Task statement: Please take the lines from the one holding "Q: What does r²SCAN give for tetragonal MgSn₃" through the one holding "Task: estimate the r²SCAN result for tetragonal" in the data below and copy them exactly.

Provided entries:
============
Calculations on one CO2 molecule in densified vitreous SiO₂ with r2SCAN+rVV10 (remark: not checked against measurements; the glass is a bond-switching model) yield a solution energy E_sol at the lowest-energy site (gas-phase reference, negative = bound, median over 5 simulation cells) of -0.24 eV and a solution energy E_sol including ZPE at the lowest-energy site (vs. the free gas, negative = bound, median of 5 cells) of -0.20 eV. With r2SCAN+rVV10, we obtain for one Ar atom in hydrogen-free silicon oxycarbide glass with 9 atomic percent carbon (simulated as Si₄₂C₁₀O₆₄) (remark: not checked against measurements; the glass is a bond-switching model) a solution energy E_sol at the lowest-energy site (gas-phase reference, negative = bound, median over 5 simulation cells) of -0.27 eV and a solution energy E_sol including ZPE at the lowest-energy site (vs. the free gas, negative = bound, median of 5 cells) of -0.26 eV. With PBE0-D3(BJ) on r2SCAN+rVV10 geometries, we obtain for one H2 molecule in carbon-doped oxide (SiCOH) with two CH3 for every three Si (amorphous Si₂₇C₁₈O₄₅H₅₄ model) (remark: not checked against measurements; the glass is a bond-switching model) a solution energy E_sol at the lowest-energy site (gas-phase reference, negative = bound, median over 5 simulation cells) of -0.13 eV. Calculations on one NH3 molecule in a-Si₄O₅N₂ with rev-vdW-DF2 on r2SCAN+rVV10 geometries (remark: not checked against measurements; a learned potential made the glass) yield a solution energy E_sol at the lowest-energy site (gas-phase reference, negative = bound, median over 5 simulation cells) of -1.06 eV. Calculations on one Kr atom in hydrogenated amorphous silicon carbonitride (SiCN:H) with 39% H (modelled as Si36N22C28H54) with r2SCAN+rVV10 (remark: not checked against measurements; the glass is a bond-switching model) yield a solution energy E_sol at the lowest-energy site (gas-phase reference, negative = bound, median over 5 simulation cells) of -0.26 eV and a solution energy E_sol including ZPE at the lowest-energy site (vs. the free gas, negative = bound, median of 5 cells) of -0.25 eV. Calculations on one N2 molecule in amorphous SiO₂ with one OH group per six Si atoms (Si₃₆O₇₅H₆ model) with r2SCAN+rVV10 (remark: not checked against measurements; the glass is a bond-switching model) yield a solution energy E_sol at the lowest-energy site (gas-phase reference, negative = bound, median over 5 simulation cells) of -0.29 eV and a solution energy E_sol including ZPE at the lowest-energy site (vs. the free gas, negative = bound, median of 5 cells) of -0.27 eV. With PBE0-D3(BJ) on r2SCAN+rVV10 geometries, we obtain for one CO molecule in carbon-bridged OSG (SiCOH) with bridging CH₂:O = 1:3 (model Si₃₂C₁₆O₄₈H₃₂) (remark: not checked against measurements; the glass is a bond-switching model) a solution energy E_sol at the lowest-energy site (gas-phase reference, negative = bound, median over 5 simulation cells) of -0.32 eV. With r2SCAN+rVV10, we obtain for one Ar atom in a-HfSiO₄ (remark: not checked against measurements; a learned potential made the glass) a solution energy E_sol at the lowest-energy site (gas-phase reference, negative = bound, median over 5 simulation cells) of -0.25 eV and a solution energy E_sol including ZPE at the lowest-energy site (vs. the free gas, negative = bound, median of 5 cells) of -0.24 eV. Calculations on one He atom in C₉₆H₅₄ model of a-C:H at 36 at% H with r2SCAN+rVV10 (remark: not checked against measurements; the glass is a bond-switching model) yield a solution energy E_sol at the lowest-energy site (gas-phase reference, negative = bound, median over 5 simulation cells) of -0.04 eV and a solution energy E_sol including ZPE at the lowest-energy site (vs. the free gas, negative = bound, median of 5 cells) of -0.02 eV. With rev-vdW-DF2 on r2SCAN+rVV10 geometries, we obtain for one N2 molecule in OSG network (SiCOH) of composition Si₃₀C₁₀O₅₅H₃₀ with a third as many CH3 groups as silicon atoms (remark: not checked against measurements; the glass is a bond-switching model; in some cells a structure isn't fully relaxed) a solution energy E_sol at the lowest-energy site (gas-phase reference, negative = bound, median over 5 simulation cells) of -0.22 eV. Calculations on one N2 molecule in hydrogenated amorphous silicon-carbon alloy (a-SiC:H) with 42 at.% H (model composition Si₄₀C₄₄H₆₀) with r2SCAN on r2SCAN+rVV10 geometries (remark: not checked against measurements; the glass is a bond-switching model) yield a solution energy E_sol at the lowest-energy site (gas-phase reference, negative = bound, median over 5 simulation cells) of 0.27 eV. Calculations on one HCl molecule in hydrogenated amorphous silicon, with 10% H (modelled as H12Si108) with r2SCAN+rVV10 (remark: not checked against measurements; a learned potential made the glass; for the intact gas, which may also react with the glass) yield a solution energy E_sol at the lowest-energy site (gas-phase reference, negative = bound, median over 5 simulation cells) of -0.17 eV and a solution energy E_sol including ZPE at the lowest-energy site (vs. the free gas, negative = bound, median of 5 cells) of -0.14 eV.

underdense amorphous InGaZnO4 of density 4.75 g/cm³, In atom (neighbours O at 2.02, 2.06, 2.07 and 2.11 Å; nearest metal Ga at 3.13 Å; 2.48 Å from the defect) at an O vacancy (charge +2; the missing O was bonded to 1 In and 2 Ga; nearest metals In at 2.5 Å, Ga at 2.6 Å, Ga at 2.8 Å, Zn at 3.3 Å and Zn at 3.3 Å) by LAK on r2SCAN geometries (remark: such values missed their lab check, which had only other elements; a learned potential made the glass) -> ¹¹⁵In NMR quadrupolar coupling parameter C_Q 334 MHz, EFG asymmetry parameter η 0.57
============
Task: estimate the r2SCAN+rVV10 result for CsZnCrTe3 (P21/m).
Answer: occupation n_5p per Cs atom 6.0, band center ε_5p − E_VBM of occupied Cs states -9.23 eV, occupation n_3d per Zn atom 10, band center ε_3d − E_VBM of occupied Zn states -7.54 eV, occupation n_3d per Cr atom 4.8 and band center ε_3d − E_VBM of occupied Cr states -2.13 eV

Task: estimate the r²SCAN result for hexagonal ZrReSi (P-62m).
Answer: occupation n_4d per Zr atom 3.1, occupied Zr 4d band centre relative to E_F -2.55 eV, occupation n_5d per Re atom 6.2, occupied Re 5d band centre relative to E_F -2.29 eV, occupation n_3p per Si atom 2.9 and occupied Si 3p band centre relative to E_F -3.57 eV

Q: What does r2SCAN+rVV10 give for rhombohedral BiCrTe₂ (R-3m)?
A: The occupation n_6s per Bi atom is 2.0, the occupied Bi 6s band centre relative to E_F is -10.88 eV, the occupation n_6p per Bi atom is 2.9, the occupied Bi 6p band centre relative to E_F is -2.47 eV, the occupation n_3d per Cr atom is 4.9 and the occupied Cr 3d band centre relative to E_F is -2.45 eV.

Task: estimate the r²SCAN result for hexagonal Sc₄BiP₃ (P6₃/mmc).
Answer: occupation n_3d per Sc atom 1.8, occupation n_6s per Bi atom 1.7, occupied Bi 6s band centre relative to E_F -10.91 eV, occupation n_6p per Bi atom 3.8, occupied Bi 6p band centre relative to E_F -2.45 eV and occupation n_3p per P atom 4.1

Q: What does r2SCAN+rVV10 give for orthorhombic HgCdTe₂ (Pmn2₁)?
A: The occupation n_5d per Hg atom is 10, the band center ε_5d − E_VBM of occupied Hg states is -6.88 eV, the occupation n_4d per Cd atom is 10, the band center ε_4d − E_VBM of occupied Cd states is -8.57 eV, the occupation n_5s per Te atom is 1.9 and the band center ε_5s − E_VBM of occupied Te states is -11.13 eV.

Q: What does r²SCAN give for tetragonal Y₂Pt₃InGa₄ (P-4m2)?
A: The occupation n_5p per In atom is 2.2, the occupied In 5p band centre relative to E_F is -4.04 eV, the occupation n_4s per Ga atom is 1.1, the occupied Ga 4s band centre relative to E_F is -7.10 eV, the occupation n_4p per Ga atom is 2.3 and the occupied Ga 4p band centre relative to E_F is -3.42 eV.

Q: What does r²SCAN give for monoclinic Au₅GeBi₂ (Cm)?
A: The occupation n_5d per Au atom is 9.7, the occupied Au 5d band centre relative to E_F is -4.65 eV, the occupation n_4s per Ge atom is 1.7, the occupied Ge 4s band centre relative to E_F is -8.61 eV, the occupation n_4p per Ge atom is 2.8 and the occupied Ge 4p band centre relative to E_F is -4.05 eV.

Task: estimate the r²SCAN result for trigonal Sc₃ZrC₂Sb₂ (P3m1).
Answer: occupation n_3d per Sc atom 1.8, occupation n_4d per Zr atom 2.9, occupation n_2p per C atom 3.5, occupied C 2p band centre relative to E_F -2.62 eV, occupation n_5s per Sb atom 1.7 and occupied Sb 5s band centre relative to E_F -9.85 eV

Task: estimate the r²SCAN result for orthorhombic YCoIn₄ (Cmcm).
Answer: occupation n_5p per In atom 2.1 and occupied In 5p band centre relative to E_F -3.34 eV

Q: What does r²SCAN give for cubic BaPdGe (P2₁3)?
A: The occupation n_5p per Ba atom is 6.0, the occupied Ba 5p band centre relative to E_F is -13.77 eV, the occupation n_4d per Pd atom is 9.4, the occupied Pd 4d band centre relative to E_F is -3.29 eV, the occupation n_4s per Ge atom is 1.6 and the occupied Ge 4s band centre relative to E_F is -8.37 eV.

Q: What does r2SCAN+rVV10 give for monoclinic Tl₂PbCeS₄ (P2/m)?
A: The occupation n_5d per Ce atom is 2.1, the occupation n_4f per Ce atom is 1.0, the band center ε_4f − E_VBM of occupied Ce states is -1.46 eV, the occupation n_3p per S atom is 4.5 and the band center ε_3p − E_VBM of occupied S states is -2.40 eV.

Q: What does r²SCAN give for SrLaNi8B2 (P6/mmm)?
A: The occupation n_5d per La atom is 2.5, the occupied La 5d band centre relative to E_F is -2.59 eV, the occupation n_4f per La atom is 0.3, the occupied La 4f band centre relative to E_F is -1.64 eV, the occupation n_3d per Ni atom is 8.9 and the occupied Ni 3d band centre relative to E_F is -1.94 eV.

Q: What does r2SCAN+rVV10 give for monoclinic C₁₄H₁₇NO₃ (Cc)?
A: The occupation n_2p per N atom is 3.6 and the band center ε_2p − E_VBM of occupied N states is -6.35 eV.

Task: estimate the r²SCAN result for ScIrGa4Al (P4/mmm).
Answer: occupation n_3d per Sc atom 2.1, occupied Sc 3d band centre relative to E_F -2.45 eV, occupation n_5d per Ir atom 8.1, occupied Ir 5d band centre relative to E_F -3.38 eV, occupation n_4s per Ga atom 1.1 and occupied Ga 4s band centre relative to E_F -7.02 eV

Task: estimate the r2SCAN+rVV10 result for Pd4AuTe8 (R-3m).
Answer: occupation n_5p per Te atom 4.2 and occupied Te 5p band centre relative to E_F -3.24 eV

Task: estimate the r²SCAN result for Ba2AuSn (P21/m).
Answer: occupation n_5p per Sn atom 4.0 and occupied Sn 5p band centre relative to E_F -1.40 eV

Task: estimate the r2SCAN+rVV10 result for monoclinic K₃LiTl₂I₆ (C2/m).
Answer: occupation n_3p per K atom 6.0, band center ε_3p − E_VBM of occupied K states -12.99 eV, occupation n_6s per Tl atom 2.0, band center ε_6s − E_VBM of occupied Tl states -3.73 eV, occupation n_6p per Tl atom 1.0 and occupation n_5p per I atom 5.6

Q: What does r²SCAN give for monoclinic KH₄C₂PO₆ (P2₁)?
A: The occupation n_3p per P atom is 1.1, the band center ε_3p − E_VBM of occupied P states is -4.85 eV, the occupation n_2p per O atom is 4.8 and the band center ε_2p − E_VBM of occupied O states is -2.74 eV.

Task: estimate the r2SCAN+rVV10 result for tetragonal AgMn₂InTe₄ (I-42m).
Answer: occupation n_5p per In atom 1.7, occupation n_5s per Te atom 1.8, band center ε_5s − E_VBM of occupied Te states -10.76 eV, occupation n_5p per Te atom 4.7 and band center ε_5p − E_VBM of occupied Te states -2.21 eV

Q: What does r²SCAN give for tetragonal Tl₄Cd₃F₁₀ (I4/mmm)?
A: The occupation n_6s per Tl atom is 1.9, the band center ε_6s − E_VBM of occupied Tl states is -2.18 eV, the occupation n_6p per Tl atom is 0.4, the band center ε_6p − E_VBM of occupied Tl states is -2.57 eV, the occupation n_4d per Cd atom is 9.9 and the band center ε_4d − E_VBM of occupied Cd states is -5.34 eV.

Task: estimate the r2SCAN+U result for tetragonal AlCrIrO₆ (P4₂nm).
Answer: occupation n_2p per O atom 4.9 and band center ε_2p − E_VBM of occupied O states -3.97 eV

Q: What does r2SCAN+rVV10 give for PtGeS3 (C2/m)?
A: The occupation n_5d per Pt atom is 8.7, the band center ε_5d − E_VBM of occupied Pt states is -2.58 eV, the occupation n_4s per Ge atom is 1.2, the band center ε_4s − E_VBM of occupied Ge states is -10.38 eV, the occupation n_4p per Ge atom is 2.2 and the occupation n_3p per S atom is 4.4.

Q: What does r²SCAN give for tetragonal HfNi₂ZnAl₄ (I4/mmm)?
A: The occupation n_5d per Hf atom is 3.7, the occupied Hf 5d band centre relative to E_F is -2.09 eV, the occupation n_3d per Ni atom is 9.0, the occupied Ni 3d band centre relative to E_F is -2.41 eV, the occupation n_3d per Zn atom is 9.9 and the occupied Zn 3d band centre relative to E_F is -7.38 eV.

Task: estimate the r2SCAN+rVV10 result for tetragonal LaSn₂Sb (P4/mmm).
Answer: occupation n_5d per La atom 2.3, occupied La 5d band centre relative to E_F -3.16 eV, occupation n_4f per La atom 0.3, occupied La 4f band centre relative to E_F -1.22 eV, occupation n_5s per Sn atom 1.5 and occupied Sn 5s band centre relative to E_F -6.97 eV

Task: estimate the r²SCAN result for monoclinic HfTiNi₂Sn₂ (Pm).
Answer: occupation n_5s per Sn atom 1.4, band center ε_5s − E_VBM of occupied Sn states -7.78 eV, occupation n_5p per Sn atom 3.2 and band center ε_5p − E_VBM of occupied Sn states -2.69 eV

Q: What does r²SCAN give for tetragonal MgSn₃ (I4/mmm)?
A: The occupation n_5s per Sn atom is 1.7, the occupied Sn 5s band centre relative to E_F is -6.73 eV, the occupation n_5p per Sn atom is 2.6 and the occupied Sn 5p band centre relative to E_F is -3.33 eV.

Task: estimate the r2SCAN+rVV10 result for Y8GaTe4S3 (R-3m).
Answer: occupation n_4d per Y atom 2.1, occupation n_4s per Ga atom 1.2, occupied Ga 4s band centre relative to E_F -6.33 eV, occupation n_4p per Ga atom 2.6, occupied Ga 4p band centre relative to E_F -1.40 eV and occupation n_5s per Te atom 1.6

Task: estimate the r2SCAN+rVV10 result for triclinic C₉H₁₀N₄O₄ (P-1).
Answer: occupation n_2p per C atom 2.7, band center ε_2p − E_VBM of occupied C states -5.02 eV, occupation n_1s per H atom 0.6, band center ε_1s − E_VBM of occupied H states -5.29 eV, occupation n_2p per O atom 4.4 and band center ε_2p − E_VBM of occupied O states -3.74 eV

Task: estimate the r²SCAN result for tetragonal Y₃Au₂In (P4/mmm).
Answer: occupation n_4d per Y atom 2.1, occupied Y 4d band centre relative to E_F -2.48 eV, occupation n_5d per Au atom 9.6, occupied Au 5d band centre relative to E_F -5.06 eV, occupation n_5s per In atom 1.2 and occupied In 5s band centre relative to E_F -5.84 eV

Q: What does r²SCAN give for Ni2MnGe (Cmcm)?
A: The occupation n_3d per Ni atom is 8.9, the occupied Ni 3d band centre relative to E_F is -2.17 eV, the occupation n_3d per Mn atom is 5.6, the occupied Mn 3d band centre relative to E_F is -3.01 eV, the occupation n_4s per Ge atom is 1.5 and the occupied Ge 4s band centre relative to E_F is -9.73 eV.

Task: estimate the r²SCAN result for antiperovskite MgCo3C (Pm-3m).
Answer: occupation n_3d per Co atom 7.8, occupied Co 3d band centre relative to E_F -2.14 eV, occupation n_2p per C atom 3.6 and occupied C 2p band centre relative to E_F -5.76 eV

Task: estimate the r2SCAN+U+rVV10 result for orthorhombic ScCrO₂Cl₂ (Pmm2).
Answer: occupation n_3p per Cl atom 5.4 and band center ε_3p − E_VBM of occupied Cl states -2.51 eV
============
Worked solution:
Q: What does r²SCAN give for tetragonal MgSn₃ (I4/mmm)?
A: The occupation n_5s per Sn atom is 1.7, the occupied Sn 5s band centre relative to E_F is -6.73 eV, the occupation n_5p per Sn atom is 2.6 and the occupied Sn 5p band centre relative to E_F is -3.33 eV.

Task: estimate the r2SCAN+rVV10 result for Y8GaTe4S3 (R-3m).
Answer: occupation n_4d per Y atom 2.1, occupation n_4s per Ga atom 1.2, occupied Ga 4s band centre relative to E_F -6.33 eV, occupation n_4p per Ga atom 2.6, occupied Ga 4p band centre relative to E_F -1.40 eV and occupation n_5s per Te atom 1.6

Task: estimate the r2SCAN+rVV10 result for triclinic C₉H₁₀N₄O₄ (P-1).
Answer: occupation n_2p per C atom 2.7, band center ε_2p − E_VBM of occupied C states -5.02 eV, occupation n_1s per H atom 0.6, band center ε_1s − E_VBM of occupied H states -5.29 eV, occupation n_2p per O atom 4.4 and band center ε_2p − E_VBM of occupied O states -3.74 eV

Task: estimate the r²SCAN result for tetragonal Y₃Au₂In (P4/mmm).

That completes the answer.